● What you will do:
The answer must be an exact copy of the lines from the one containing "r2SCAN run on" through the final line of the material, both included, and nothing else.

(Data section)

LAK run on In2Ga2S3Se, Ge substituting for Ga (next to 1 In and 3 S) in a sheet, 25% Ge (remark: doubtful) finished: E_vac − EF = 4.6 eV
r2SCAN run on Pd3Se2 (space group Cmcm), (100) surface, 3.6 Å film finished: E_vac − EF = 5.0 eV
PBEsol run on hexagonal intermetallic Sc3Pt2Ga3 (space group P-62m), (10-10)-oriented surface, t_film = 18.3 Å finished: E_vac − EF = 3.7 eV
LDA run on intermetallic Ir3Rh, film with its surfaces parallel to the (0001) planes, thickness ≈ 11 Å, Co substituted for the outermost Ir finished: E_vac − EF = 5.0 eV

(End Data section)

● Answer for the task:
r2SCAN run on Pd3Se2 (space group Cmcm), (100) surface, 3.6 Å film finished: E_vac − EF = 5.0 eV
PBEsol run on hexagonal intermetallic Sc3Pt2Ga3 (space group P-62m), (10-10)-oriented surface, t_film = 18.3 Å finished: E_vac − EF = 3.7 eV
LDA run on intermetallic Ir3Rh, film with its surfaces parallel to the (0001) planes, thickness ≈ 11 Å, Co substituted for the outermost Ir finished: E_vac − EF = 5.0 eV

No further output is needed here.